## Assignment
Please set down, unchanged, the line containing "monoclinic Dy1 O24" and all the lines that follow it until the data below ends.

[Provided material]

tetragonal H5 Mn1 Na3(332) slab (space group No. 140), from the bulk band edges; ML-HSE06; ionization potential: 4.7 eV
monoclinic Dy1 O24 Pr15 (space group No. 5); ML-r2SCAN; hole effective mass: 6 m_0
trigonal Ir3 Rh13 Sb16 (space group No. 164); ML-r2SCAN; bulk modulus: 154 GPa
tetragonal B1 Ga2 Ir1 O6 (space group No. 81); ML-r2SCAN; hole effective mass: 4 m_0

[/Provided material]

## Reply to the exercise
monoclinic Dy1 O24 Pr15 (space group No. 5); ML-r2SCAN; hole effective mass: 6 m_0
trigonal Ir3 Rh13 Sb16 (space group No. 164); ML-r2SCAN; bulk modulus: 154 GPa
tetragonal B1 Ga2 Ir1 O6 (space group No. 81); ML-r2SCAN; hole effective mass: 4 m_0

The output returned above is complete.